The following data has a line with "Within ML-DFT (r2SCAN), a monoclinic" and a line with "Within an ML". Write out exactly those lines and all the lines between them.

Stored data entries
□ □ □

The (001) surface plane of SbP8 (space group P-1) (from the bulk band edges) was studied in ML-HSE06, where its valence band maximum below the vacuum level equals 5.2 eV. Within ML-HSE06, the (100) surface of AlF3 (space group Pm-3m) (from the bulk band edges) is found to have a valence band maximum below the vacuum level of 12.1 eV. Within ML-r2SCAN, the (010) surface plane of Gd4SeOS6 (space group Pmn21) (from the bulk band edges) is found to have a valence band maximum below the vacuum level of 5.6 eV. The (114) surface plane of HfCeGe2O8 (space group I-4m2) (from the bulk band edges) was studied in ML-HSE06, where its valence band maximum below the vacuum level equals 8.5 eV. Within ML-r2SCAN, the (010) surface plane of ZnLuO3 (space group P21/c) (from the bulk band edges) is found to have a valence band maximum below the vacuum level of 5.8 eV. The (11-3) surface plane of HgMgSe2 (space group C2/m) (from the bulk band edges) was studied in ML-r2SCAN+rVV10, where its valence band maximum below the vacuum level equals 5.8 eV. Within ML-HSE06, the (100) surface of Cu2AgPSeS3 (space group Fmm2) (from the bulk band edges) is found to have a valence band maximum below the vacuum level of 5.9 eV. Within ML-r2SCAN, the (001) surface plane of Ni3(AsO4)2 (nickel(II) arsenate) (space group P21/c) (from the bulk band edges) is found to have a valence band maximum below the vacuum level of 6.5 eV. Within ML-HSE06, the (114) surface plane of LaNF2 (space group Immm) (from the bulk band edges) is found to have a valence band maximum below the vacuum level of 5.5 eV. The (111) surface plane of Ba3Ge2Si2Te (space group Fddd) (from the bulk band edges) was studied in ML-r2SCAN+rVV10, where its valence band maximum below the vacuum level equals 3.3 eV. Within ML-r2SCAN, the (10-1) surface plane of InScCaTeSe6 (space group C2) (from the bulk band edges) is found to have a valence band maximum below the vacuum level of 5.6 eV. The (001) surface plane of AlMg2AgSe4 (space group I-42m) (from the bulk band edges) was studied in ML-r2SCAN+rVV10, where its valence band maximum below the vacuum level equals 7.2 eV. The (001) surface plane of WNaCsS4 (space group P21/m) (from the bulk band edges) was studied in ML-HSE06, where its valence band maximum below the vacuum level equals 5.5 eV. The (010) surface plane of CaAlO4B (space group Ccc2) (from the bulk band edges) was studied in ML-HSE06, where its valence band maximum below the vacuum level equals 7.3 eV. The (112) surface of BaBiSe2F (space group P4/nmm) (from the bulk band edges) was studied in ML-r2SCAN+rVV10, where its valence band maximum below the vacuum level equals 4.8 eV. Within ML-r2SCAN, the (10-12) surface plane of VLuO2 (space group P63/mmc) (from the bulk band edges) is found to have a valence band maximum below the vacuum level of 3.4 eV. The (11-1) surface plane of Ba5Ge2N6 (space group C2/c) (from the bulk band edges) was studied in ML-HSE06, where its valence band maximum below the vacuum level equals 2.4 eV. Within ML-HSE06, the (010) surface plane of C10H18O6 (space group P21/c) (from the bulk band edges) is found to have a valence band maximum below the vacuum level of 7.1 eV. Within ML-HSE06, the (01-12) surface plane of PtNiF6 (space group R-3) (from the bulk band edges) is found to have a valence band maximum below the vacuum level of 10.1 eV. Within ML-HSE06, the (21-30) surface plane of Sn3Mg2O8 (space group P63mc) (from the bulk band edges) is found to have a valence band maximum below the vacuum level of 7.9 eV. Within ML-HSE06, the (110) surface plane of Al2S3 (aluminium sulfide) (space group Pccn) (from the bulk band edges) is found to have a valence band maximum below the vacuum level of 7.4 eV. The (100) surface plane of Cs2O2·8H2O (space group C2/c) (from the bulk band edges) was studied in ML-r2SCAN+rVV10, where its valence band maximum below the vacuum level equals 4.9 eV. Within ML-r2SCAN+U, the (110) surface plane of PaCoBa2O6 (space group Fm-3m) (from the bulk band edges) is found to have a valence band maximum below the vacuum level of 6.1 eV. The (010) surface plane of RuGeS (space group P21/c) (from the bulk band edges) was studied in ML-HSE06, where its valence band maximum below the vacuum level equals 5.6 eV.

Within ML-DFT (r2SCAN), tetragonal Ni5Mn2Ge (space group I4/mmm) is found to have an estimated band gap of 0.0 eV.

the amorphous Al2O3/crystalline Nb3IrN4 interface was studied in ML-DFT (r2SCAN) (remark: a learned potential made the glass; this method failed a lab check), where its effective work function equals 4.7 eV.

Within ML-DFT (r2SCAN), a tetragonal Ho5Ir3(001) slab (space group P4/ncc) is found to have a work function of 3.3 eV.

A Se interstitial in hexagonal Zr2N2Se (space group P63/mmc) (in the growth that favours it most) was studied in ML-r2SCAN with HSE06 band edges (remark: further charges may be stable), where its formation energy with Fermi level in mid gap equals 6.0 eV.

orthorhombic LaBi3O4I4 (space group Amm2) was studied in ML-DFT (r2SCAN), where its formation energy equals -1.6 eV/atom.

Within ML-hybrid DFT (HSE06), trigonal Ca(IO4)2 (space group P-3) is found to have an estimated band gap of 4.3 eV.

an orthorhombic ScAsTe(102) slab (space group Pnma) was studied in ML-r2SCAN+rVV10, where its surface energy equals 0.8 J/m2.

Yb3Si5 in contact with 6H-SiC(000-1) was studied in ML-DFT (r2SCAN), where its interface energy equals 2.1 J/m².

Within ML-DFT (r2SCAN), a trigonal BAsO3(0001) slab (space group P-3) is found to have an ionization energy of 6.2 eV.

orthorhombic CaAs2O5 (space group Pbca) was studied in ML-r2SCAN+rVV10, where its shear modulus equals 28 GPa.

The neutral O vacancy in monoclinic Pr4As2O9 (space group P21/c) (O-rich) was studied in ML-DFT (r2SCAN), where its formation energy equals 4.0 eV.

triclinic Mg5PbSO5 (space group P-1) was studied in ML-r2SCAN, without spin-orbit coupling, over all directions, where its mean electron effective mass equals 0.6 m_e.

NaCeH2F2 (space group I41/a) was studied in ML-r2SCAN+U, where its formation energy equals -2.3 eV/atom.

amorphous Ti0.23As0.08Te0.69 was studied in ML-r2SCAN with HSE06's shift (remark: a learned potential made the glass; this method failed a lab check), where its estimated Tauc gap equals 0.9 eV.

amorphous Si0.56Sn0.17W0.17Hf0.1O2.17 was studied in ML-r2SCAN+rVV10 (remark: a learned potential made the glass), where its density equals 4.1 g/cm³.

CuGaTe2(110) covered by Al(111) was studied in ML-r2SCAN+rVV10 with HSE06 band edges (remark: this method failed a lab check), where its electron barrier equals 0.7 eV.

Within ML-DFT (r2SCAN), a monoclinic Sr2SnF8(001) slab (space group C2/m) (from the bulk band edges) is found to have an ionization energy of 9.1 eV.

Li2MgN2H2 (space group Pbcn) was studied in ML-DFT (r2SCAN), where its mean lattice thermal conductivity with one isotope of each element at 300 K by the Boltzmann equation in r2SCAN equals 7 W/(m K).

the interface of β-AlIn0.25Ga0.75O3 with β-Al1.5Ga0.5O3, coherently strained to (−201)-oriented β-Al0.75In0.5Ga0.75O3 was studied in an ML model of a dielectric-dependent hybrid with spin–orbit coupling (remark: this method failed a lab check), where its electron barrier from the first layer into the second equals 0.5 eV.

The (102) surface of RuAs2 (space group Pnnm) (from the bulk band edges) was studied in ML-hybrid DFT (HSE06), where its ionization energy equals 5.3 eV.

Within ML-DFT (r2SCAN), monoclinic HfTa4As4P (space group Cm) is found to have an estimated band gap of 0.0 eV.

Within ML-DFT (r2SCAN), Co3Ni on amorphous ZrO2 (remark: a learned potential made the glass; this method failed a lab check) is found to have an effective work function of 4.4 eV.

amorphous silicon yttrium lanthanum oxynitride (Y/(Si+Y+La) = 0.35, La/(Si+Y+La) = 0.04, N/(N+O) = 0.2) was studied in ML-DFT (r2SCAN) (remark: a learned potential made the glass), where its estimated gap with tail states equals 3.7 eV.

Within an ML model of a learned potential, amorphous Ge39Si10Se51 is found to have a density of 4.3 g/cm³.

amorphous aluminum strontium hafnium silicon oxynitride (Sr/(Al+Sr+Hf+Si) = 0.33, Hf/(Al+Sr+Hf+Si) = 0.15, Si/(Al+Sr+Hf+Si) = 0.15, N/(N+O) = 0.5) was studied in ML-DFT (r2SCAN) (remark: a learned potential made the glass), where its static dielectric constant equals 13.

orthorhombic NiFeVO4 (space group Imma) was studied in ML-r2SCAN+U, where its formation energy equals -1.9 eV/atom.

Within ML-r2SCAN+rVV10, ZnGa2S4(100) covered by CsPbCl3(100) (remark: this method failed a lab check) is found to have a work of separation of 0.2 J/m².

The (20-25) surface of Hf3ZnN (space group R3) was studied in ML-RPBE, where its adsorption energy of CO by RPBE equals -2.8 eV.

Within ML-DFT (r2SCAN), Sr2Hf5P3N2 (space group I4/mmm) is found to have a formation energy of -1.3 eV/atom.

rhombohedral RbPoF6 (space group R-3m) was studied in ML-DFT (r2SCAN), where its estimated band gap equals 0.1 eV.

Within ML-r2SCAN with HSE06 band edges, TiIr on 6H-SiC(0001) (remark: this method failed a lab check) is found to have an electron barrier of 1.0 eV.

trigonal ScGeS3 (space group P-3m1) was studied in ML-r2SCAN+rVV10, where its bulk modulus equals 36 GPa.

□ □ □

Result of the exercise =
Within ML-DFT (r2SCAN), a monoclinic Sr2SnF8(001) slab (space group C2/m) (from the bulk band edges) is found to have an ionization energy of 9.1 eV.

Li2MgN2H2 (space group Pbcn) was studied in ML-DFT (r2SCAN), where its mean lattice thermal conductivity with one isotope of each element at 300 K by the Boltzmann equation in r2SCAN equals 7 W/(m K).

the interface of β-AlIn0.25Ga0.75O3 with β-Al1.5Ga0.5O3, coherently strained to (−201)-oriented β-Al0.75In0.5Ga0.75O3 was studied in an ML model of a dielectric-dependent hybrid with spin–orbit coupling (remark: this method failed a lab check), where its electron barrier from the first layer into the second equals 0.5 eV.

The (102) surface of RuAs2 (space group Pnnm) (from the bulk band edges) was studied in ML-hybrid DFT (HSE06), where its ionization energy equals 5.3 eV.

Within ML-DFT (r2SCAN), monoclinic HfTa4As4P (space group Cm) is found to have an estimated band gap of 0.0 eV.

Within ML-DFT (r2SCAN), Co3Ni on amorphous ZrO2 (remark: a learned potential made the glass; this method failed a lab check) is found to have an effective work function of 4.4 eV.

amorphous silicon yttrium lanthanum oxynitride (Y/(Si+Y+La) = 0.35, La/(Si+Y+La) = 0.04, N/(N+O) = 0.2) was studied in ML-DFT (r2SCAN) (remark: a learned potential made the glass), where its estimated gap with tail states equals 3.7 eV.

Within an ML model of a learned potential, amorphous Ge39Si10Se51 is found to have a density of 4.3 g/cm³.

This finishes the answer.